What the exercise asks: The records below must be retyped exactly.

Data supplied:
Neural-network predictions for materials that may not exist (not simulated directly).

PaOI3 (P42/mnm) | ML-r²SCAN+rVV10 | hole mass 1.17 m_e
B3 Li1 Na1 Si1 (#186) | ML-DFT-r2SCAN | hole mass 0.76 m_e
Cr1 Fe3 Li3 O8 (#166) | ML-r²SCAN+U | hole mass 3.09 m_e
Al2 Se2 Te2 Zn1 (#1) | ML-r²SCAN+rVV10 | hole mass 0.71 m_e
Li2 O6 Pb1 Te1 (#164) | ML-r²SCAN+rVV10 | hole mass 3.4 m_e
Mg7 Sb10 (#43) | ML-DFT-r2SCAN | hole mass 0.98 m_e
TaCr6Sb2Pb3O24 (P-1) | ML-r²SCAN+U | hole mass 3.6 m_e
K2Ba2Ge2O7 (P-3) | ML-DFT-r2SCAN | hole mass 8.6 m_e
BaSiP2 (C2/c) | ML-r²SCAN+rVV10 | hole mass 1.45 m_e
KAgPb2I6 (R3) | ML-r²SCAN+rVV10 | hole mass 1.03 m_e
Au6 Cs1 Ir2 O13 Rb1 (#11) | ML-DFT-r2SCAN | hole mass 2.49 m_e
C2H2Au3Br2N3 (P2/c) | ML-r²SCAN+rVV10 | hole mass 0.84 m_e
Ca3 F8 K2 (#10) | ML-DFT-r2SCAN | hole mass 13.0 m_e
KIn3Cl4 (R3m) | ML-r²SCAN+rVV10 | hole mass 0.75 m_e
Cl3 Gd2 H2 I1 (#156) | ML-r²SCAN+rVV10 | hole mass 1.89 m_e
C12H13N5Te2S (P-1) | ML-r²SCAN+rVV10 | hole mass 4.3 m_e
Cl8 Li1 Na1 Y2 (#65) | ML-r²SCAN+rVV10 | hole mass 2.54 m_e
Al2 Hf1 S5 (#141) | ML-r²SCAN+rVV10 | hole mass 0.95 m_e
K3 Li6 O30 Rh9 Ru2 Zr4 (#12) | ML-DFT-r2SCAN | hole mass 8.1 m_e
Ag1 Br6 Na2 P1 (#146) | ML-r²SCAN+rVV10 | hole mass 1.02 m_e
Fe2 O21 Sb1 V7 (#15) | ML-r²SCAN+U | hole mass 19.2 m_e
Sr4La2Nb2Ge3N10 (P1) | ML-DFT-r2SCAN | hole mass 1.32 m_e
F1 H5 N7 O2 (#4) | ML-r²SCAN+rVV10 | hole mass 14.1 m_e
As2 Cu1 O7 Sn1 (#2) | ML-DFT-r2SCAN | hole mass 14.7 m_e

# ML estimates for materials that may not exist (not first-principles results)

Nb4VSe8 in P63/mmc by ML-PBEsol → shear modulus G 56 GPa
orthorhombic silicon disulfide (010)/tetragonal copper gallium diselenide (101) interface by ML-r2SCAN+rVV10 with HSE06 band edges → valence-band edge of SiS2 above that of CuGaSe2 -1.64 eV
orthorhombic Ag3AsS4 in Pmn21 by ML-r2SCAN → electron effective mass m* 0.202 m_0
Cs2OsF6 in P-3m1 by ML-HSE06 → predicted band gap 2.31 eV
tin in copper at 500 K by ML-r2SCAN → grain-boundary segregation free energy ΔG_seg -0.62 eV
monoclinic Sr2YAg5S6(001) in C2/m, from the bulk band edges by ML-HSE06 → ionization potential 5.55 eV
InGaSb (In fraction 0.125)–In0.6875Ga0.3125As0.3125P0.6875 heterointerface, coherently strained to (001)-oriented InP by ML-HSE06 + spin-orbit coupling (remark: this method failed a lab check) → conduction-band edge of In0.6875Ga0.3125As0.3125P0.6875 above that of In0.125Ga0.875Sb -0.51 eV
orthorhombic Rb2Se3(010) with a cubic ZrIr3(100) overlayer by ML-r2SCAN+rVV10 (remark: this method failed a lab check) → work of separation (WoS) 2.27 J m-2
CsBi3Se5 in Pnma by ML-GW (G0W0@r2SCAN) → predicted band gap 1.56 eV
Fm-3m YN(100) on I-4 ZnGa2S4(100) by ML-r2SCAN+rVV10 with HSE06 band edges → valence-band edge of YN above that of ZnGa2S4 2.80 eV
CaNiBN in P4/nmm by ML-r2SCAN+rVV10 → shear modulus G 83 GPa
triclinic Ba4SrP4PdF4 in P-1 by ML-r2SCAN (remark: without LO-TO splitting) → highest Γ-point phonon frequency 414 1/cm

Answer box:
Neural-network predictions for materials that may not exist (not simulated directly).

PaOI3 (P42/mnm) | ML-r²SCAN+rVV10 | hole mass 1.17 m_e
B3 Li1 Na1 Si1 (#186) | ML-DFT-r2SCAN | hole mass 0.76 m_e
Cr1 Fe3 Li3 O8 (#166) | ML-r²SCAN+U | hole mass 3.09 m_e
Al2 Se2 Te2 Zn1 (#1) | ML-r²SCAN+rVV10 | hole mass 0.71 m_e
Li2 O6 Pb1 Te1 (#164) | ML-r²SCAN+rVV10 | hole mass 3.4 m_e
Mg7 Sb10 (#43) | ML-DFT-r2SCAN | hole mass 0.98 m_e
TaCr6Sb2Pb3O24 (P-1) | ML-r²SCAN+U | hole mass 3.6 m_e
K2Ba2Ge2O7 (P-3) | ML-DFT-r2SCAN | hole mass 8.6 m_e
BaSiP2 (C2/c) | ML-r²SCAN+rVV10 | hole mass 1.45 m_e
KAgPb2I6 (R3) | ML-r²SCAN+rVV10 | hole mass 1.03 m_e
Au6 Cs1 Ir2 O13 Rb1 (#11) | ML-DFT-r2SCAN | hole mass 2.49 m_e
C2H2Au3Br2N3 (P2/c) | ML-r²SCAN+rVV10 | hole mass 0.84 m_e
Ca3 F8 K2 (#10) | ML-DFT-r2SCAN | hole mass 13.0 m_e
KIn3Cl4 (R3m) | ML-r²SCAN+rVV10 | hole mass 0.75 m_e
Cl3 Gd2 H2 I1 (#156) | ML-r²SCAN+rVV10 | hole mass 1.89 m_e
C12H13N5Te2S (P-1) | ML-r²SCAN+rVV10 | hole mass 4.3 m_e
Cl8 Li1 Na1 Y2 (#65) | ML-r²SCAN+rVV10 | hole mass 2.54 m_e
Al2 Hf1 S5 (#141) | ML-r²SCAN+rVV10 | hole mass 0.95 m_e
K3 Li6 O30 Rh9 Ru2 Zr4 (#12) | ML-DFT-r2SCAN | hole mass 8.1 m_e
Ag1 Br6 Na2 P1 (#146) | ML-r²SCAN+rVV10 | hole mass 1.02 m_e
Fe2 O21 Sb1 V7 (#15) | ML-r²SCAN+U | hole mass 19.2 m_e
Sr4La2Nb2Ge3N10 (P1) | ML-DFT-r2SCAN | hole mass 1.32 m_e
F1 H5 N7 O2 (#4) | ML-r²SCAN+rVV10 | hole mass 14.1 m_e
As2 Cu1 O7 Sn1 (#2) | ML-DFT-r2SCAN | hole mass 14.7 m_e

# ML estimates for materials that may not exist (not first-principles results)

Nb4VSe8 in P63/mmc by ML-PBEsol → shear modulus G 56 GPa
orthorhombic silicon disulfide (010)/tetragonal copper gallium diselenide (101) interface by ML-r2SCAN+rVV10 with HSE06 band edges → valence-band edge of SiS2 above that of CuGaSe2 -1.64 eV
orthorhombic Ag3AsS4 in Pmn21 by ML-r2SCAN → electron effective mass m* 0.202 m_0
Cs2OsF6 in P-3m1 by ML-HSE06 → predicted band gap 2.31 eV
tin in copper at 500 K by ML-r2SCAN → grain-boundary segregation free energy ΔG_seg -0.62 eV
monoclinic Sr2YAg5S6(001) in C2/m, from the bulk band edges by ML-HSE06 → ionization potential 5.55 eV
InGaSb (In fraction 0.125)–In0.6875Ga0.3125As0.3125P0.6875 heterointerface, coherently strained to (001)-oriented InP by ML-HSE06 + spin-orbit coupling (remark: this method failed a lab check) → conduction-band edge of In0.6875Ga0.3125As0.3125P0.6875 above that of In0.125Ga0.875Sb -0.51 eV
orthorhombic Rb2Se3(010) with a cubic ZrIr3(100) overlayer by ML-r2SCAN+rVV10 (remark: this method failed a lab check) → work of separation (WoS) 2.27 J m-2
CsBi3Se5 in Pnma by ML-GW (G0W0@r2SCAN) → predicted band gap 1.56 eV
Fm-3m YN(100) on I-4 ZnGa2S4(100) by ML-r2SCAN+rVV10 with HSE06 band edges → valence-band edge of YN above that of ZnGa2S4 2.80 eV
CaNiBN in P4/nmm by ML-r2SCAN+rVV10 → shear modulus G 83 GPa
triclinic Ba4SrP4PdF4 in P-1 by ML-r2SCAN (remark: without LO-TO splitting) → highest Γ-point phonon frequency 414 1/cm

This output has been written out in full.